* [Work task]: Copy out the first line of the listing and every line after it, exactly, until you have copied the line containing "α-SnO (P4/nmm) |".

#####

CdI2-type platinum diselenide, +2.4% equibiaxial strain in (0001) | DFT (LDA) | density of states within about 0.2 eV of the Fermi level: 0.242 states/eV per atom | energy relative to the unstrained cell: 13.90 meV/atom | mean in-plane stress, positive in tension: 4.972 GPa
CuIn₂ (Cmmm) | rev-vdW-DF2 | density of states within about 0.2 eV of the Fermi level: 0.346 states/eV per atom
TaNbN2 (C2/m), +3% shear strain between [001] and [010] | DFT (r2SCAN) | density of states within about 0.2 eV of the Fermi level: 0.302 states/eV per atom | energy relative to the unstrained cell: 4.841 meV/atom | shear stress: 4.751 GPa
NiSi2 (Fm-3m) | SCAN | density of states within about 0.2 eV of the Fermi level: 0.282 states/eV per atom | mean Fermi velocity: 6.920 10⁵ m/s
Pt₄GeSi₃ (Pm) | r²SCAN+rVV10 | density of states within about 0.2 eV of the Fermi level: 0.219 states/eV per atom
Ca₂NiVO₆ (P4/mmm) | DFT (PBE) (remark: doubtful) | density of states within about 0.2 eV of the Fermi level: 0.145 states/eV per atom
Sr₂IrO₂S₂ (Imm2) | DFT (r2SCAN) | density of states within about 0.2 eV of the Fermi level: 0.262 states/eV per atom | spin polarisation near the Fermi level: -66.68 % | largest spin moment on one atom: 0.569 μB
HfZrTi2Si4 (Pmmm) | DFT (r2SCAN) | density of states within about 0.2 eV of the Fermi level: 0.500 states/eV per atom
Hf₅CN₄ (R-3m), +1% equibiaxial strain in (0001) | DFT (PBEsol) | density of states within about 0.2 eV of the Fermi level: 0.294 states/eV per atom | energy relative to the unstrained cell: 3.534 meV/atom | mean in-plane stress, positive in tension: 5.064 GPa
ZrW2Mo (P2/m) | DFT (PBEsol) | density of states within about 0.2 eV of the Fermi level: 0.782 states/eV per atom | mean Fermi velocity: 4.964 10⁵ m/s
Ru₂PtNi (P2/m) | DFT (PBEsol) | density of states within about 0.2 eV of the Fermi level: 1.552 states/eV per atom | mean Fermi velocity: 2.992 10⁵ m/s
In₂PSb (R-3m), +2% equibiaxial strain in (0001) | LAK | density of states within about 0.2 eV of the Fermi level: 0.445 states/eV per atom | mean Fermi velocity: 7.657 10⁵ m/s
Mo2Ir (Fm-3m) | DFT (PBE) | density of states within about 0.2 eV of the Fermi level: 1.021 states/eV per atom | mean Fermi velocity: 3.652 10⁵ m/s
α-SnO (P4/nmm) | DFT (LDA) | density of states within about 0.2 eV of the Fermi level: 0.059 states/eV per atom
AuAg₂CuIn (R3m), at 2 GPa | DFT (PBEsol) (remark: doubtful) | density of states within about 0.2 eV of the Fermi level: 0.266 states/eV per atom
Li₄AgInPb₂ (R-3m) | DFT (PBEsol) | density of states within about 0.2 eV of the Fermi level: 0.324 states/eV per atom
Hf₄VC₅ (R-3m), same cell size and shape as Ta₄VC₅ | optB88-vdW | density of states within about 0.2 eV of the Fermi level: 0.270 states/eV per atom
TaWTe₄ (P-6m2), strained +1.5% in shear between [1-100] and [0001] | rev-vdW-DF2 | density of states within about 0.2 eV of the Fermi level: 0.545 states/eV per atom | energy relative to the unstrained cell: 0.342 meV/atom | shear stress: 0.275 GPa
TiVS₃Se (P3m1) | r²SCAN+rVV10 | density of states within about 0.2 eV of the Fermi level: 0.162 states/eV per atom | spin polarisation near the Fermi level: -24.06 % | largest spin moment on one atom: 1.042 μB
Ni₂SSe (P-6m2), at 3 GPa | DFT (PBEsol) | density of states within about 0.2 eV of the Fermi level: 0.605 states/eV per atom | mean Fermi velocity: 3.889 10⁵ m/s
NbW₂CN₂ (P3m1) | DFT (PBE) | density of states within about 0.2 eV of the Fermi level: 0.315 states/eV per atom
AgCuPdSb (F-43m), on the lattice of AgCuPdAl | DFT (PBEsol) | density of states within about 0.2 eV of the Fermi level: 0.234 states/eV per atom | mean Fermi velocity: 9.988 10⁵ m/s
Ti₂BiAlO₆ (P4/mmm), at 10 GPa | SCAN | density of states within about 0.2 eV of the Fermi level: 0.084 states/eV per atom
Ta₃WTiC₅ (Imm2) | WC | density of states within about 0.2 eV of the Fermi level: 0.342 states/eV per atom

#####

* [Solved exercise]:
CdI2-type platinum diselenide, +2.4% equibiaxial strain in (0001) | DFT (LDA) | density of states within about 0.2 eV of the Fermi level: 0.242 states/eV per atom | energy relative to the unstrained cell: 13.90 meV/atom | mean in-plane stress, positive in tension: 4.972 GPa
CuIn₂ (Cmmm) | rev-vdW-DF2 | density of states within about 0.2 eV of the Fermi level: 0.346 states/eV per atom
TaNbN2 (C2/m), +3% shear strain between [001] and [010] | DFT (r2SCAN) | density of states within about 0.2 eV of the Fermi level: 0.302 states/eV per atom | energy relative to the unstrained cell: 4.841 meV/atom | shear stress: 4.751 GPa
NiSi2 (Fm-3m) | SCAN | density of states within about 0.2 eV of the Fermi level: 0.282 states/eV per atom | mean Fermi velocity: 6.920 10⁵ m/s
Pt₄GeSi₃ (Pm) | r²SCAN+rVV10 | density of states within about 0.2 eV of the Fermi level: 0.219 states/eV per atom
Ca₂NiVO₆ (P4/mmm) | DFT (PBE) (remark: doubtful) | density of states within about 0.2 eV of the Fermi level: 0.145 states/eV per atom
Sr₂IrO₂S₂ (Imm2) | DFT (r2SCAN) | density of states within about 0.2 eV of the Fermi level: 0.262 states/eV per atom | spin polarisation near the Fermi level: -66.68 % | largest spin moment on one atom: 0.569 μB
HfZrTi2Si4 (Pmmm) | DFT (r2SCAN) | density of states within about 0.2 eV of the Fermi level: 0.500 states/eV per atom
Hf₅CN₄ (R-3m), +1% equibiaxial strain in (0001) | DFT (PBEsol) | density of states within about 0.2 eV of the Fermi level: 0.294 states/eV per atom | energy relative to the unstrained cell: 3.534 meV/atom | mean in-plane stress, positive in tension: 5.064 GPa
ZrW2Mo (P2/m) | DFT (PBEsol) | density of states within about 0.2 eV of the Fermi level: 0.782 states/eV per atom | mean Fermi velocity: 4.964 10⁵ m/s
Ru₂PtNi (P2/m) | DFT (PBEsol) | density of states within about 0.2 eV of the Fermi level: 1.552 states/eV per atom | mean Fermi velocity: 2.992 10⁵ m/s
In₂PSb (R-3m), +2% equibiaxial strain in (0001) | LAK | density of states within about 0.2 eV of the Fermi level: 0.445 states/eV per atom | mean Fermi velocity: 7.657 10⁵ m/s
Mo2Ir (Fm-3m) | DFT (PBE) | density of states within about 0.2 eV of the Fermi level: 1.021 states/eV per atom | mean Fermi velocity: 3.652 10⁵ m/s
α-SnO (P4/nmm) | DFT (LDA) | density of states within about 0.2 eV of the Fermi level: 0.059 states/eV per atom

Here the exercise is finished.